**EXERCISE REQUIREMENTS**
Set down every record exactly as it appears.

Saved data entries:

Output of a DFT surrogate for known or invented materials

GaMgLa4 [P4/mcc]
functional: ML-r2SCAN
plasma frequency along the direction where it is lowest: 2.33 eV

SrMn3Ge2 [P63/mmc]
functional: ML-r2SCAN
plasma frequency along the direction where it is lowest: 2.36 eV

Zr6GaN3 [P21/m]
functional: ML-r2SCAN
plasma frequency along the direction where it is lowest: 1.58 eV

V3Mn2Si3 [Cmcm]
functional: ML-r2SCAN
plasma frequency along the direction where it is lowest: 1.53 eV

Ni8LaP2 [C2/m]
functional: ML-r2SCAN
plasma frequency along the direction where it is lowest: 2.48 eV

Ag4Pd3 [C2/m]
functional: ML-r2SCAN
plasma frequency along the direction where it is lowest: 5.32 eV

Zn3Sc2PrSi4B6 [P1]
functional: ML-r2SCAN
plasma frequency along the direction where it is lowest: 2.16 eV

Au2MgPt2 [Pma2]
functional: ML-r2SCAN
plasma frequency along the direction where it is lowest: 4.78 eV

Sb2MnGe2 [P4/mbm]
functional: ML-r2SCAN
plasma frequency along the direction where it is lowest: 3.22 eV

Ag3Nb4CaAs4 [R-3m]
functional: ML-r2SCAN
plasma frequency along the direction where it is lowest: 1.49 eV

Be2Hf3C4 [Pnnm]
functional: ML-r2SCAN
plasma frequency along the direction where it is lowest: 2.02 eV

Sn3AuCa4 [P4/mmm]
functional: ML-r2SCAN
plasma frequency along the direction where it is lowest: 3.30 eV

Au9Zn2VSc4Y2 [I4/m]
functional: ML-r2SCAN
plasma frequency along the direction where it is lowest: 2.60 eV

Ge11Si18As3 [P1]
functional: ML-r2SCAN
plasma frequency along the direction where it is lowest: 1.36 eV

Ni2MgGe [R-3m]
functional: ML-r2SCAN
plasma frequency along the direction where it is lowest: 5.09 eV

Mg2Ni2Nb [Cmmm]
functional: ML-r2SCAN
plasma frequency along the direction where it is lowest: 3.92 eV

CsRbLa2TeCl3 [P-3m1]
functional: ML-r2SCAN+rVV10
plasma frequency along the direction where it is lowest: 0.37 eV

RuFeSi [P-62m]
functional: ML-r2SCAN
plasma frequency along the direction where it is lowest: 2.31 eV

AlTa12 [R-3m]
functional: ML-r2SCAN
plasma frequency along the direction where it is lowest: 2.14 eV

ZrRhPd2 [Pnnm]
functional: ML-r2SCAN
plasma frequency along the direction where it is lowest: 3.74 eV

Ir3La3Si [Imm2]
functional: ML-r2SCAN
plasma frequency along the direction where it is lowest: 1.91 eV

Th2CeRb2S6 [C2/m]
functional: ML-r2SCAN+rVV10
plasma frequency along the direction where it is lowest: 0.20 eV

In15Mn3Ca28Sb7N [I41/amd]
functional: ML-r2SCAN
plasma frequency along the direction where it is lowest: 0.58 eV

MnMo2H6 [C2/m]
functional: ML-r2SCAN+rVV10
plasma frequency along the direction where it is lowest: 1.62 eV

Sr2NiCuSn4 [Amm2]
functional: ML-r2SCAN
plasma frequency along the direction where it is lowest: 3.12 eV

SrCu4Zn2In [R-3m]
functional: ML-r2SCAN
plasma frequency along the direction where it is lowest: 3.93 eV

Cu11CoMg17 [Cm]
functional: ML-r2SCAN
plasma frequency along the direction where it is lowest: 3.76 eV

Zr3Zn2BAu [P-62c]
functional: ML-r2SCAN
plasma frequency along the direction where it is lowest: 1.80 eV

Ta4HfGe3 [P4/mmm]
functional: ML-r2SCAN
plasma frequency along the direction where it is lowest: 3.19 eV

Cr4La4Si3Ge3 [Cmcm]
functional: ML-r2SCAN
plasma frequency along the direction where it is lowest: 0.91 eV

AgAlSn [P4/nmm]
functional: ML-r2SCAN
plasma frequency along the direction where it is lowest: 5.74 eV

InZn2Mn4Ca [R-3m]
functional: ML-r2SCAN
plasma frequency along the direction where it is lowest: 1.86 eV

**RESPONSE AREA**
Output of a DFT surrogate for known or invented materials

GaMgLa4 [P4/mcc]
functional: ML-r2SCAN
plasma frequency along the direction where it is lowest: 2.33 eV

SrMn3Ge2 [P63/mmc]
functional: ML-r2SCAN
plasma frequency along the direction where it is lowest: 2.36 eV

Zr6GaN3 [P21/m]
functional: ML-r2SCAN
plasma frequency along the direction where it is lowest: 1.58 eV

V3Mn2Si3 [Cmcm]
functional: ML-r2SCAN
plasma frequency along the direction where it is lowest: 1.53 eV

Ni8LaP2 [C2/m]
functional: ML-r2SCAN
plasma frequency along the direction where it is lowest: 2.48 eV

Ag4Pd3 [C2/m]
functional: ML-r2SCAN
plasma frequency along the direction where it is lowest: 5.32 eV

Zn3Sc2PrSi4B6 [P1]
functional: ML-r2SCAN
plasma frequency along the direction where it is lowest: 2.16 eV

Au2MgPt2 [Pma2]
functional: ML-r2SCAN
plasma frequency along the direction where it is lowest: 4.78 eV

Sb2MnGe2 [P4/mbm]
functional: ML-r2SCAN
plasma frequency along the direction where it is lowest: 3.22 eV

Ag3Nb4CaAs4 [R-3m]
functional: ML-r2SCAN
plasma frequency along the direction where it is lowest: 1.49 eV

Be2Hf3C4 [Pnnm]
functional: ML-r2SCAN
plasma frequency along the direction where it is lowest: 2.02 eV

Sn3AuCa4 [P4/mmm]
functional: ML-r2SCAN
plasma frequency along the direction where it is lowest: 3.30 eV

Au9Zn2VSc4Y2 [I4/m]
functional: ML-r2SCAN
plasma frequency along the direction where it is lowest: 2.60 eV

Ge11Si18As3 [P1]
functional: ML-r2SCAN
plasma frequency along the direction where it is lowest: 1.36 eV

Ni2MgGe [R-3m]
functional: ML-r2SCAN
plasma frequency along the direction where it is lowest: 5.09 eV

Mg2Ni2Nb [Cmmm]
functional: ML-r2SCAN
plasma frequency along the direction where it is lowest: 3.92 eV

CsRbLa2TeCl3 [P-3m1]
functional: ML-r2SCAN+rVV10
plasma frequency along the direction where it is lowest: 0.37 eV

RuFeSi [P-62m]
functional: ML-r2SCAN
plasma frequency along the direction where it is lowest: 2.31 eV

AlTa12 [R-3m]
functional: ML-r2SCAN
plasma frequency along the direction where it is lowest: 2.14 eV

ZrRhPd2 [Pnnm]
functional: ML-r2SCAN
plasma frequency along the direction where it is lowest: 3.74 eV

Ir3La3Si [Imm2]
functional: ML-r2SCAN
plasma frequency along the direction where it is lowest: 1.91 eV

Th2CeRb2S6 [C2/m]
functional: ML-r2SCAN+rVV10
plasma frequency along the direction where it is lowest: 0.20 eV

In15Mn3Ca28Sb7N [I41/amd]
functional: ML-r2SCAN
plasma frequency along the direction where it is lowest: 0.58 eV

MnMo2H6 [C2/m]
functional: ML-r2SCAN+rVV10
plasma frequency along the direction where it is lowest: 1.62 eV

Sr2NiCuSn4 [Amm2]
functional: ML-r2SCAN
plasma frequency along the direction where it is lowest: 3.12 eV

SrCu4Zn2In [R-3m]
functional: ML-r2SCAN
plasma frequency along the direction where it is lowest: 3.93 eV

Cu11CoMg17 [Cm]
functional: ML-r2SCAN
plasma frequency along the direction where it is lowest: 3.76 eV

Zr3Zn2BAu [P-62c]
functional: ML-r2SCAN
plasma frequency along the direction where it is lowest: 1.80 eV

Ta4HfGe3 [P4/mmm]
functional: ML-r2SCAN
plasma frequency along the direction where it is lowest: 3.19 eV

Cr4La4Si3Ge3 [Cmcm]
functional: ML-r2SCAN
plasma frequency along the direction where it is lowest: 0.91 eV

AgAlSn [P4/nmm]
functional: ML-r2SCAN
plasma frequency along the direction where it is lowest: 5.74 eV

InZn2Mn4Ca [R-3m]
functional: ML-r2SCAN
plasma frequency along the direction where it is lowest: 1.86 eV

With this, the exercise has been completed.